TASK OBJECTIVE: Each entry is to be printed again word for word.
** LISTED RECORDS follows **
Computed values

* Nb3P (I-4): DFT (r2SCAN) field gradient Vzz (P) 2.27 ×10²¹ V/m², field gradient's asymmetry (P) 0.37
* Ta<sub>3</sub>Nb<sub>6</sub>Mo (P2<sub>1</sub>/m): DFT (r2SCAN) field gradient Vzz (Mo) 1.65 ×10²¹ V/m², field gradient's asymmetry (Mo) 0.74, quadrupole coupling size (Mo) 0.878 MHz, highest NQR line (Mo) 0.242 MHz
* Li<sub>8</sub>SrCd<sub>4</sub> (I4/mmm): DFT (r2SCAN) field gradient Vzz (Sr) 2.53 ×10²¹ V/m², field gradient's asymmetry (Sr) 0.00, quadrupole coupling size (Sr) 18.7 MHz, highest NQR line (Sr) 3.11 MHz, field gradient Vzz (Cd) -3.77 ×10²¹ V/m², field gradient's asymmetry (Cd) 0.22
* C<sub>4</sub>H<sub>7</sub>CdN<sub>3</sub>O<sub>6</sub>S (P-1): r²SCAN+rVV10 field gradient Vzz (Cd) -5.55 ×10²¹ V/m², field gradient's asymmetry (Cd) 0.83, field gradient Vzz (S) 23.0 ×10²¹ V/m², field gradient's asymmetry (S) 0.64, quadrupole coupling size (S) 38.5 MHz, highest NQR line (S) 20.5 MHz
* NaCeAu<sub>2</sub>P<sub>2</sub> (P-3m1): DFT (r2SCAN) field gradient Vzz (Na) -0.19 ×10²¹ V/m², field gradient's asymmetry (Na) 0.00, quadrupole coupling size (Na) 0.484 MHz, highest NQR line (Na) 0.242 MHz, field gradient Vzz (P) -4.69 ×10²¹ V/m², field gradient's asymmetry (P) 0.00
* NaCuScCl5 (C2/c): DFT (r2SCAN) field gradient Vzz (Na) 0.96 ×10²¹ V/m², field gradient's asymmetry (Na) 0.99, quadrupole coupling size (Na) 2.41 MHz, highest NQR line (Na) 1.39 MHz, field gradient Vzz (Cu) 1.25 ×10²¹ V/m², field gradient's asymmetry (Cu) 0.07
* Mg<sub>5</sub>Pt<sub>2</sub>Bi<sub>2</sub> (Cmce): DFT (r2SCAN) field gradient Vzz (Bi) -18.9 ×10²¹ V/m², field gradient's asymmetry (Bi) 0.70, quadrupole coupling size (Bi) 193 MHz, highest NQR line (Bi) 30.8 MHz
* LaCe<sub>2</sub>PbSn<sub>6</sub> (Cmmm): DFT (r2SCAN) field gradient Vzz (La) 2.39 ×10²¹ V/m², field gradient's asymmetry (La) 0.84, quadrupole coupling size (La) 11.9 MHz, highest NQR line (La) 2.35 MHz, field gradient Vzz (Pb) 44.5 ×10²¹ V/m², field gradient's asymmetry (Pb) 0.01
* LaAgAuSi<sub>2</sub> (I-4m2): DFT (r2SCAN) field gradient Vzz (La) 1.70 ×10²¹ V/m², field gradient's asymmetry (La) 0.00, quadrupole coupling size (La) 8.49 MHz, highest NQR line (La) 1.82 MHz, field gradient Vzz (Ag) -3.84 ×10²¹ V/m², field gradient's asymmetry (Ag) 0.00
* C<sub>14</sub>H<sub>10</sub>N<sub>2</sub> (P2<sub>1</sub>/c): r²SCAN+rVV10 field gradient Vzz (N) -8.10 ×10²¹ V/m², field gradient's asymmetry (N) 0.16, quadrupole coupling size (N) 4.00 MHz, highest NQR line (N) 3.16 MHz
* Sr<sub>3</sub>PbH<sub>2</sub> (Cmcm): r²SCAN+rVV10 field gradient Vzz (Pb) -18.3 ×10²¹ V/m², field gradient's asymmetry (Pb) 0.07, field gradient Vzz (H) -0.022 ×10²¹ V/m², field gradient's asymmetry (H) 0.51, quadrupole coupling size (H) 0.0015 MHz, highest NQR line (H) 0.0014 MHz
* SrYCu2 (P4/mmm): DFT (r2SCAN) field gradient Vzz (Sr) -5.09 ×10²¹ V/m², field gradient's asymmetry (Sr) 0.00, quadrupole coupling size (Sr) 37.6 MHz, highest NQR line (Sr) 6.26 MHz, field gradient Vzz (Y) 5.53 ×10²¹ V/m², field gradient's asymmetry (Y) 0.00
* Y<sub>5</sub>Rh<sub>2</sub>Ir (Pbam): DFT (r2SCAN) field gradient Vzz (Rh) -2.78 ×10²¹ V/m², field gradient's asymmetry (Rh) 0.67
* Nb3Al2 (P4/mbm): DFT (r2SCAN) field gradient Vzz (Al) 1.06 ×10²¹ V/m², field gradient's asymmetry (Al) 0.54, quadrupole coupling size (Al) 3.77 MHz, highest NQR line (Al) 1.08 MHz
* In<sub>2</sub>GeI<sub>8</sub> (C2/m): r²SCAN+rVV10 field gradient Vzz (In) -4.96 ×10²¹ V/m², field gradient's asymmetry (In) 0.91, quadrupole coupling size (In) 92.6 MHz, highest NQR line (In) 14.3 MHz, field gradient Vzz (Ge) 2.15 ×10²¹ V/m², field gradient's asymmetry (Ge) 0.32
* Mg(NO3)3 (Cc): DFT (r2SCAN) field gradient Vzz (Mg) 0.31 ×10²¹ V/m², field gradient's asymmetry (Mg) 0.65, quadrupole coupling size (Mg) 1.50 MHz, highest NQR line (Mg) 0.422 MHz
** End of LISTED RECORDS **
RESPONSE TO THE TASK:
Computed values

* Nb3P (I-4): DFT (r2SCAN) field gradient Vzz (P) 2.27 ×10²¹ V/m², field gradient's asymmetry (P) 0.37
* Ta<sub>3</sub>Nb<sub>6</sub>Mo (P2<sub>1</sub>/m): DFT (r2SCAN) field gradient Vzz (Mo) 1.65 ×10²¹ V/m², field gradient's asymmetry (Mo) 0.74, quadrupole coupling size (Mo) 0.878 MHz, highest NQR line (Mo) 0.242 MHz
* Li<sub>8</sub>SrCd<sub>4</sub> (I4/mmm): DFT (r2SCAN) field gradient Vzz (Sr) 2.53 ×10²¹ V/m², field gradient's asymmetry (Sr) 0.00, quadrupole coupling size (Sr) 18.7 MHz, highest NQR line (Sr) 3.11 MHz, field gradient Vzz (Cd) -3.77 ×10²¹ V/m², field gradient's asymmetry (Cd) 0.22
* C<sub>4</sub>H<sub>7</sub>CdN<sub>3</sub>O<sub>6</sub>S (P-1): r²SCAN+rVV10 field gradient Vzz (Cd) -5.55 ×10²¹ V/m², field gradient's asymmetry (Cd) 0.83, field gradient Vzz (S) 23.0 ×10²¹ V/m², field gradient's asymmetry (S) 0.64, quadrupole coupling size (S) 38.5 MHz, highest NQR line (S) 20.5 MHz
* NaCeAu<sub>2</sub>P<sub>2</sub> (P-3m1): DFT (r2SCAN) field gradient Vzz (Na) -0.19 ×10²¹ V/m², field gradient's asymmetry (Na) 0.00, quadrupole coupling size (Na) 0.484 MHz, highest NQR line (Na) 0.242 MHz, field gradient Vzz (P) -4.69 ×10²¹ V/m², field gradient's asymmetry (P) 0.00
* NaCuScCl5 (C2/c): DFT (r2SCAN) field gradient Vzz (Na) 0.96 ×10²¹ V/m², field gradient's asymmetry (Na) 0.99, quadrupole coupling size (Na) 2.41 MHz, highest NQR line (Na) 1.39 MHz, field gradient Vzz (Cu) 1.25 ×10²¹ V/m², field gradient's asymmetry (Cu) 0.07
* Mg<sub>5</sub>Pt<sub>2</sub>Bi<sub>2</sub> (Cmce): DFT (r2SCAN) field gradient Vzz (Bi) -18.9 ×10²¹ V/m², field gradient's asymmetry (Bi) 0.70, quadrupole coupling size (Bi) 193 MHz, highest NQR line (Bi) 30.8 MHz
* LaCe<sub>2</sub>PbSn<sub>6</sub> (Cmmm): DFT (r2SCAN) field gradient Vzz (La) 2.39 ×10²¹ V/m², field gradient's asymmetry (La) 0.84, quadrupole coupling size (La) 11.9 MHz, highest NQR line (La) 2.35 MHz, field gradient Vzz (Pb) 44.5 ×10²¹ V/m², field gradient's asymmetry (Pb) 0.01
* LaAgAuSi<sub>2</sub> (I-4m2): DFT (r2SCAN) field gradient Vzz (La) 1.70 ×10²¹ V/m², field gradient's asymmetry (La) 0.00, quadrupole coupling size (La) 8.49 MHz, highest NQR line (La) 1.82 MHz, field gradient Vzz (Ag) -3.84 ×10²¹ V/m², field gradient's asymmetry (Ag) 0.00
* C<sub>14</sub>H<sub>10</sub>N<sub>2</sub> (P2<sub>1</sub>/c): r²SCAN+rVV10 field gradient Vzz (N) -8.10 ×10²¹ V/m², field gradient's asymmetry (N) 0.16, quadrupole coupling size (N) 4.00 MHz, highest NQR line (N) 3.16 MHz
* Sr<sub>3</sub>PbH<sub>2</sub> (Cmcm): r²SCAN+rVV10 field gradient Vzz (Pb) -18.3 ×10²¹ V/m², field gradient's asymmetry (Pb) 0.07, field gradient Vzz (H) -0.022 ×10²¹ V/m², field gradient's asymmetry (H) 0.51, quadrupole coupling size (H) 0.0015 MHz, highest NQR line (H) 0.0014 MHz
* SrYCu2 (P4/mmm): DFT (r2SCAN) field gradient Vzz (Sr) -5.09 ×10²¹ V/m², field gradient's asymmetry (Sr) 0.00, quadrupole coupling size (Sr) 37.6 MHz, highest NQR line (Sr) 6.26 MHz, field gradient Vzz (Y) 5.53 ×10²¹ V/m², field gradient's asymmetry (Y) 0.00
* Y<sub>5</sub>Rh<sub>2</sub>Ir (Pbam): DFT (r2SCAN) field gradient Vzz (Rh) -2.78 ×10²¹ V/m², field gradient's asymmetry (Rh) 0.67
* Nb3Al2 (P4/mbm): DFT (r2SCAN) field gradient Vzz (Al) 1.06 ×10²¹ V/m², field gradient's asymmetry (Al) 0.54, quadrupole coupling size (Al) 3.77 MHz, highest NQR line (Al) 1.08 MHz
* In<sub>2</sub>GeI<sub>8</sub> (C2/m): r²SCAN+rVV10 field gradient Vzz (In) -4.96 ×10²¹ V/m², field gradient's asymmetry (In) 0.91, quadrupole coupling size (In) 92.6 MHz, highest NQR line (In) 14.3 MHz, field gradient Vzz (Ge) 2.15 ×10²¹ V/m², field gradient's asymmetry (Ge) 0.32
* Mg(NO3)3 (Cc): DFT (r2SCAN) field gradient Vzz (Mg) 0.31 ×10²¹ V/m², field gradient's asymmetry (Mg) 0.65, quadrupole coupling size (Mg) 1.50 MHz, highest NQR line (Mg) 0.422 MHz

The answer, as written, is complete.